Exercise directions
Wherever a line in the data holds the word "adsorbed", pull that line out.

Records to use
Calculated properties

According to r²SCAN+rVV10, Re(0001) on TiC(001) (rock salt structure) has a W_sep of 3.80 J m⁻², an adhesion work (no more than twice the surface energy of the metal) of 3.80 J m⁻², a wetting angle of 79.3 degrees and an equilibrium interface separation deq of 1.64 Å.

According to r²SCAN+rVV10, Fm-3m RbCl(100) on Pnnm FeSe2(010) has a W_sep of 0.264 J m⁻², a minimum atom–atom distance between film and substrate of 3.36 Å and an interface dipole Δ of -0.725 eV.

According to r²SCAN+rVV10, a B6O (01-12)/rhombohedral Ga2O3 (01-12) stack has a W_sep of 3.30 J m⁻², a minimum atom–atom distance between film and substrate of 1.45 Å and an interface dipole Δ of 2.13 eV.

According to r²SCAN+rVV10, a Ba2PdF6 (100)/PrOCl (001) stack has a W_sep of 1.02 J m⁻², a minimum atom–atom distance between film and substrate of 2.41 Å and an interface dipole Δ of -1.44 eV.

According to r²SCAN+rVV10, a Co2MnSi (110)/GdGaO3 (001) stack (remark: this method failed a lab check: work of separation) has a W_sep of 1.78 J m⁻².

According to r²SCAN+rVV10, a PtIn2 (111)/MgTe (10-10) stack (remark: this method failed a lab check: work of separation) has a W_sep of 0.841 J m⁻².

At the r²SCAN+rVV10 level, bilayer LiOH shows a work of separation W_sep of 0.303 J m⁻², an interfacial shear stiffness of 6.02 GPa/nm and a spacing between the closest atomic planes of the two layers of 0.581 Å.

At the r²SCAN+rVV10 level, a CaS (100)/Sb2S3 (100) stack shows a W_sep of 0.278 J m⁻², a minimum atom–atom distance between film and substrate of 3.08 Å and an interface dipole Δ of -0.0620 eV.

According to r²SCAN+rVV10, P-3m1 CaI2(0001) on P63mc CdSe(0001)A has a W_sep of 0.250 J m⁻², a minimum atom–atom distance between film and substrate of 3.44 Å and an interface dipole Δ of -0.510 eV.

At the r²SCAN+rVV10 level, Fm-3m SrCl2(111) on R-3 CaPtF6(01-12) shows a W_sep of 0.497 J m⁻², a minimum atom–atom distance between film and substrate of 2.49 Å and an interface dipole Δ of -0.0905 eV.

According to r²SCAN+rVV10, a W2C (010)/Mo2C (010) stack, fit 3 has a W_sep of 7.58 J m⁻², a minimum atom–atom distance between film and substrate of 2.10 Å and an interfacial contact potential of 0.318 eV.

According to r²SCAN+rVV10, a HfC (100)/cubic ZnS (110) stack, fit 2 (remark: this method failed a lab check: work of separation) has a W_sep of 0.843 J m⁻².

At the r²SCAN+rVV10 level, a bcc W (110)/Os (10-10) stack shows a W_sep of 6.37 J m⁻², a minimum atom–atom distance between film and substrate of 2.42 Å and an interfacial contact potential of -0.0919 eV.

At the r²SCAN+rVV10 level, a Mg (0001)/Hf (0001) stack shows a W_sep of 2.71 J m⁻², a minimum atom–atom distance between film and substrate of 3.18 Å and an interfacial contact potential of -0.746 eV.

According to r²SCAN+rVV10, a Ti2AlN (0001)/ZnSnO3 (11-20) stack (remark: this method failed a lab check: work of separation) has a W_sep of 5.24 J m⁻².

According to r²SCAN+rVV10, a RbCaF3 (100)/SrTiO3 (100) stack has a W_sep of 1.13 J m⁻², a minimum atom–atom distance between film and substrate of 2.02 Å and an interface dipole Δ of -1.72 eV.

According to r²SCAN+rVV10, a 1T'-MoTe2 (001)/Cs2ZrCl6 (111) stack (remark: this method failed a lab check: work of separation) has a W_sep of 0.252 J m⁻².

According to r²SCAN+rVV10, a β-W (100)/MgS (100) stack (remark: this method failed a lab check: work of separation) has a W_sep of 2.17 J m⁻².

According to r²SCAN+rVV10, a cubic TaN (100)/hexagonal BN (0001) stack (remark: this method failed a lab check: work of separation) has a W_sep of 0.528 J m⁻².

According to r²SCAN+rVV10, a MgTiO3 (01-12)/TeO3 (01-12) stack, fit 3 has a W_sep of 3.00 J m⁻², a minimum atom–atom distance between film and substrate of 1.90 Å and an interface dipole Δ of -2.73 eV.

At the r²SCAN+rVV10 level, Pm-3m KMgF3(100) on I4/mmm SrO2(001) shows a W_sep of 0.470 J m⁻², a minimum atom–atom distance between film and substrate of 2.39 Å and an interface dipole Δ of 0.352 eV.

According to r²SCAN+rVV10, a MgI2 (0001)/Bi2GeTe4 (0001) stack has a W_sep of 0.222 J m⁻², a minimum atom–atom distance between film and substrate of 4.19 Å and an interface dipole Δ of -0.172 eV.

At the r²SCAN+rVV10 level, Imma Zn2SnO4(001) [spinel (100)] on Fm-3m PbS(100) shows a W_sep of 1.24 J m⁻², a minimum atom–atom distance between film and substrate of 2.31 Å and an interface dipole Δ of 0.267 eV.

According to r²SCAN+rVV10, Fm-3m Pt(111) on I4/mcm W5Si3(110) has a W_sep of 5.28 J m⁻², a minimum atom–atom distance between film and substrate of 2.43 Å and an interfacial contact potential of 1.15 eV.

First-principles data

| formula | symmetry | system | theory | result |
|---|---|---|---|---|
| trigonal Ti2VCN2 | P-3m1 | - | SevenNet-0 (machine-learned potential) | minimum optical phonon frequency ω_min at the Γ point (imaginary modes negative) 105.0 cm^-1 |
| orthorhombic ordered Ga0.8Al0.2As | Imm2 | - | SevenNet-0 (machine-learned potential) | minimum optical phonon frequency ω_min at the Γ point (imaginary modes negative) 60.96 cm^-1 |
| beta-NaS | - | under biaxial strain of +3% in the (11-20) plane, other dimensions fixed | DFT-PBEsol | minimum optical phonon frequency ω_min at the Γ point (imaginary modes negative) 54.99 cm^-1 |
| tetragonal TaSiAs | P4/nmm | - | DFT-PBEsol | minimum optical phonon frequency ω_min at the Γ point (imaginary modes negative) 93.56 cm^-1 |
| monoclinic ordered InP0.25As0.25Sb0.5 | Cm | - | PET-OMAD-S (machine-learned potential) | minimum optical phonon frequency ω_min at the Γ point (imaginary modes negative) 32.39 cm^-1 |
| dhcp Al | P63/mmc | +0.75% shear strain between [1-100] and [11-20] | EAM (force field) | minimum optical phonon frequency ω_min at the Γ point (imaginary modes negative) 74.50 cm^-1 |
| hexagonal CdS | - | - | SevenNet-l3i5 (machine-learned potential) | minimum optical phonon frequency ω_min at the Γ point (imaginary modes negative) 40.47 cm^-1 |
| orthorhombic Sr2PdO3 | Immm | - | DFT-PBE | minimum optical phonon frequency ω_min at the Γ point (imaginary modes negative) -141.4 cm^-1 |
| tetragonal ordered Ge0.5Si0.5O2 | I-4m2 | - | rigid-ion Morse (force field) | minimum optical phonon frequency ω_min at the Γ point (imaginary modes negative) 250.6 cm^-1 |
| hexagonal InS | P63/mmc | at the lattice parameters of InSe | PBE+D3(BJ) | minimum optical phonon frequency ω_min at the Γ point (imaginary modes negative) 13.35 cm^-1 |
| rhombohedral Bi2P2S3 | R-3m | - | RPBE | minimum optical phonon frequency ω_min at the Γ point (imaginary modes negative) -117.5 cm^-1 |
| Heusler AuCuZn2 | - | - | PBE+D3 | minimum optical phonon frequency ω_min at the Γ point (imaginary modes negative) 105.0 cm^-1 |
| hexagonal KSn2AsBr2 | P-6m2 | - | rev-vdW-DF2 | minimum optical phonon frequency ω_min at the Γ point (imaginary modes negative) 46.58 cm^-1 |
| alpha-GeTe | R3m | -2.4% biaxial strain in the (0001) plane, other dimensions held | DFT-PBEsol | minimum optical phonon frequency ω_min at the Γ point (imaginary modes negative) 89.51 cm^-1 |
| tetragonal ZrGeTe | P4/nmm | uniaxial strain ∥ [001]: -2.4% | r2SCAN+rVV10 | minimum optical phonon frequency ω_min at the Γ point (imaginary modes negative) 84.53 cm^-1 |
| rhombohedral ordered In0.5Ga0.5Se | R3m | - | PBE+D3(BJ) | minimum optical phonon frequency ω_min at the Γ point (imaginary modes negative) 44.24 cm^-1 |
| cubic Be4PdZn | F-43m | - | PET-OMat-S (machine-learned potential) | minimum optical phonon frequency ω_min at the Γ point (imaginary modes negative) 178.9 cm^-1 |
| orthorhombic Na2NiO2 | Immm | uniaxial strain ∥ [100]: +1% | DFT-PBEsol | minimum optical phonon frequency ω_min at the Γ point (imaginary modes negative) 140.3 cm^-1 |
| 2H-Ag | - | -1.2% (10-10) biaxial strain | DFT-PBEsol | minimum optical phonon frequency ω_min at the Γ point (imaginary modes negative) 74.59 cm^-1 |
| Hf2Si | R-3m | on the lattice of Ti2Si | rev-vdW-DF2 | minimum optical phonon frequency ω_min at the Γ point (imaginary modes negative) 166.8 cm^-1 |
| tetragonal ordered HgCl0.5I0.5 | I4mm | - | DFT (LDA) | minimum optical phonon frequency ω_min at the Γ point (imaginary modes negative) 24.68 cm^-1 |
| cubic Sc3BSn | Pm-3m | uniaxial strain ∥ [111]: +1% | DFT (LDA) | minimum optical phonon frequency ω_min at the Γ point (imaginary modes negative) 124.4 cm^-1 |
| Cs4RhPtF12 | P-3m1 | - | SevenNet-l3i5 (machine-learned potential) | minimum optical phonon frequency ω_min at the Γ point (imaginary modes negative) 29.64 cm^-1 |
| tetragonal GePbCSn | P-4m2 | - | PET-OMat-S (machine-learned potential) | minimum optical phonon frequency ω_min at the Γ point (imaginary modes negative) 39.88 cm^-1 |
| hexagonal Pb6SSe4Te | P-6m2 | - | DFT-PBE | minimum optical phonon frequency ω_min at the Γ point (imaginary modes negative) 16.92 cm^-1 |
| orthorhombic ordered Ge0.4Sn0.6O2 | Cmmm | - | DFT-PBE | minimum optical phonon frequency ω_min at the Γ point (imaginary modes negative) 72.41 cm^-1 |
| monoclinic Ge11Sn | Cm | - | SevenNet-0 (machine-learned potential) | minimum optical phonon frequency ω_min at the Γ point (imaginary modes negative) 40.74 cm^-1 |
| SnSSe | - | sheet, -0.8% biaxial strain in its plane | DFT-PBEsol | minimum optical phonon frequency ω_min at the Γ point (imaginary modes negative) 135.4 cm^-1 |
| monoclinic WCr2B3 | C2/m | - | SevenNet-0 (machine-learned potential) | minimum optical phonon frequency ω_min at the Γ point (imaginary modes negative) 95.69 cm^-1 |
| tetragonal ScZnAlC2 | P-4m2 | - | DFT-PBEsol | minimum optical phonon frequency ω_min at the Γ point (imaginary modes negative) 78.22 cm^-1 |
| hexagonal ordered BiIn0.5Ga0.5O3 | P-6m2 | - | DFT-PBEsol | minimum optical phonon frequency ω_min at the Γ point (imaginary modes negative) 45.88 cm^-1; average high-frequency dielectric constant 5.978 |
| ScRh3C | Pm-3m | on the lattice of ErRh3C | DFT-PBEsol | minimum optical phonon frequency ω_min at the Γ point (imaginary modes negative) 123.6 cm^-1 |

Within RPBE//r2SCAN+rVV10, the reaction O-H* + Ir(acac)3 → O-Ir(acac)2* + Hacac (first ligand exchange) on hydroxylated α-Al2O3(0001) with 15.3 bridging OH/nm² (surface supercell of 1.37 nm²) (remark: not checked against measurements) is found to have a desorption energy of the gaseous product of -0.37 eV.
An O atom (of a hydroxyl; neighbours Zn at 1.95 Å (which has 4 O), Zn at 2.11 Å (5 O), In at 2.35 Å (5 O); H at 0.972 Å; 0.97 Å from the defect) at interstitial H (charge -1; as a hydroxyl; nearest metals Zn at 2.4 Å, Zn at 2.5 Å, In at 2.7 Å, In at 2.8 Å and Ga at 3.2 Å) in amorphous InGaZnO4 quenched at 270 K/ps was studied in r²SCAN (remark: such values missed their lab check; a learned potential made the glass; metals trap two of the electrons, and in HSE06 such forms are almost never as stable as charge +1), where its quadrupole coupling C_Q of ¹⁷O equals -5.83 MHz and its field-gradient asymmetry η equals 0.30.
the V–Bi pair (neutral atoms, isolated) (lowest state found, impact parameter b = 0, vs. Ecm) was studied in scalar-relativistic MP2 (remark: not checked against measurements; lacks spin-orbit coupling, which matters here), where its distance of closest approach (at 1 eV) equals 2.051 Å, its distance of closest approach (at 3 eV) equals 1.933 Å, its distance of closest approach (at 10 eV) equals 1.708 Å, its distance of closest approach (at 100 eV) equals 1.171 Å and its distance of closest approach (at 300 eV) equals 0.901 Å.
Within r2SCAN+rVV10, wurtzite GaN doped with Mg on 6.25% of cation sites and charge-compensated by vacancies on 2.08% of the N sites (0 GPa, Ga45Mg3N47 quasirandom supercell, single configuration, one polar domain) (remark: not checked against measurements) is found to have an elastic constant C11 of 329 GPa, an elastic constant C12 of 128 GPa, an elastic constant C13 of 95 GPa, an elastic constant C33 of 366 GPa and an elastic constant C44 of 87 GPa.
Within r²SCAN, Ag_Co at the Σ11 (113)[1-10] symmetric tilt grain boundary in CaF2-type CoSi2 (one impurity atom per 0.94 nm²) (remark: not checked against measurements; the host has moments that may be an artifact; the fracture surfaces are metastable) is found to have a Rice-Wang change in the work of separation per solute atom (negative if embrittling) (solute left where the cleavage finds it) of -1.46 eV, a change in the work of separation per area (solute left where the cleavage finds it) of -0.25 J/m² and a free-surface segregation energy from a substitutional site in bulk CoSi2 (negative if bound) (solute left where the cleavage finds it) of -2.26 eV.
Within ωB97M-V//ωB97X-D3(BJ), the gas-phase dissociation SnH2(vinyl) → SnH(vinyl) + H (remark: not checked against measurements) is found to have a bond dissociation energy at 0 K of 1.93 eV.
A Zn atom (bonded to 4 O; 1.80 Å from the defect) at an O vacancy (charge +2; the missing O was bonded to 2 In and 2 Zn; nearest metals Zn at 1.8 Å, Zn at 2.1 Å, In at 2.3 Å, In at 2.7 Å and Ga at 3.3 Å) in amorphous multicomponent oxide with In, Ga and Zn cations in a mole ratio of 2:1:1 was studied in LAK on r2SCAN geometries (remark: such values missed their lab check; a learned potential made the glass; includes a lasting rearrangement of the glass), where its quadrupole coupling C_Q of ⁶⁷Zn equals -28.8 MHz.
1-dimethylamino-2-methyl-2-propanol adsorbed on α-cristobalite SiO2(101) with 4.9 single silanols per nm² (coverage 0.61 per nm², intact) was studied in r2SCAN+rVV10, where its deformation energy of the surface equals 0.56 eV, its deformation energy of the adsorbate equals 0.11 eV, its interaction energy of the deformed adsorbate and surface equals -2.00 eV and its nonlocal dispersion term of the adsorption energy equals -0.36 eV.
the reaction CHNHC* → CHNC* + H* on Ru(10-11) was studied in RPBE//rev-vdW-DF2 (remark: not checked against measurements), where its reaction energy (each species adsorbed separately) equals -0.02 eV.
tetragonal W5Si3 (single-crystalline, (111) top surface, in-plane current with I ⟂ [10-1], specularity parameter p = 0 at all surfaces) was studied in r2SCAN + a Boltzmann size-effect model (remark: not checked against measurements; its bulk resistivity comes from a calculation that missed its lab check), where its square-wire resistivity at 295 K (5 nm wide) equals 78.3 μΩ cm, its square-wire resistivity at 295 K (10 nm wide) equals 61.4 μΩ cm and its square-wire resistivity at 295 K (20 nm wide) equals 53.4 μΩ cm.
Within PBE0-D3(BJ)//ωB97X-D3(BJ), the gas-phase dissociative electron attachment e⁻ + TeMeCl → TeCl + CH3⁻ (remark: not checked against measurements) is found to have a thermochemical threshold energy at 0 K of 2.29 eV.
A Ga atom (neighbours O at 1.80, 1.82, 1.83 and 1.84 Å; nearest metal Ga at 3.04 Å) in amorphous In-Ga-Zn oxide (In:Ga:Zn = 1:3:2) (defect-free, quenched sample 1) was studied in LAK ΔSCF on r2SCAN geometries (remark: not checked against measurements; a learned potential made the glass), where its core-level Ga 2p binding-energy shift (relative to its element's mean in the defect-free film) equals -0.21 eV.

Reply to the exercise
1-dimethylamino-2-methyl-2-propanol adsorbed on α-cristobalite SiO2(101) with 4.9 single silanols per nm² (coverage 0.61 per nm², intact) was studied in r2SCAN+rVV10, where its deformation energy of the surface equals 0.56 eV, its deformation energy of the adsorbate equals 0.11 eV, its interaction energy of the deformed adsorbate and surface equals -2.00 eV and its nonlocal dispersion term of the adsorption energy equals -0.36 eV.
the reaction CHNHC* → CHNC* + H* on Ru(10-11) was studied in RPBE//rev-vdW-DF2 (remark: not checked against measurements), where its reaction energy (each species adsorbed separately) equals -0.02 eV.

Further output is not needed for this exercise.